** Task **
Give back the material that follows, identical in every line.

** Material supplied **
Simulation summary

Calculations on the (131) surface of FeIr5 in Cmmm with DFT-r2SCAN yield an E_vac − E_F of 5.34 eV.
With DFT-PBEsol, we obtain for the (110) surface of Ta2OsSi in P42/n an E_vac − E_F of 4.25 eV.
With DFT-r2SCAN, we obtain for the (013) surface of HfFeP in Pnma an E_vac − E_F of 3.88 eV.
Calculations on the (100) surface of SrHgSn in F-43m with r²SCAN+rVV10 yield an E_vac − E_F of 3.28 eV.
With DFT-r2SCAN, we obtain for the (031) surface of low-temperature Mn4Al11 an E_vac − E_F of 4.16 eV.
With DFT-r2SCAN, we obtain for the (01-18) surface of Zr2Nb4Fe7 in R-3m an E_vac − E_F of 3.66 eV.
Calculations on the (20-21) surface of MnCo3 in P63/mmc with DFT-r2SCAN yield an E_vac − E_F of 4.54 eV.
Calculations on the (0001) surface of Mn2Co3 in R-3m with DFT-r2SCAN yield an E_vac − E_F of 3.71 eV.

** Response **
Simulation summary

Calculations on the (131) surface of FeIr5 in Cmmm with DFT-r2SCAN yield an E_vac − E_F of 5.34 eV.
With DFT-PBEsol, we obtain for the (110) surface of Ta2OsSi in P42/n an E_vac − E_F of 4.25 eV.
With DFT-r2SCAN, we obtain for the (013) surface of HfFeP in Pnma an E_vac − E_F of 3.88 eV.
Calculations on the (100) surface of SrHgSn in F-43m with r²SCAN+rVV10 yield an E_vac − E_F of 3.28 eV.
With DFT-r2SCAN, we obtain for the (031) surface of low-temperature Mn4Al11 an E_vac − E_F of 4.16 eV.
With DFT-r2SCAN, we obtain for the (01-18) surface of Zr2Nb4Fe7 in R-3m an E_vac − E_F of 3.66 eV.
Calculations on the (20-21) surface of MnCo3 in P63/mmc with DFT-r2SCAN yield an E_vac − E_F of 4.54 eV.
Calculations on the (0001) surface of Mn2Co3 in R-3m with DFT-r2SCAN yield an E_vac − E_F of 3.71 eV.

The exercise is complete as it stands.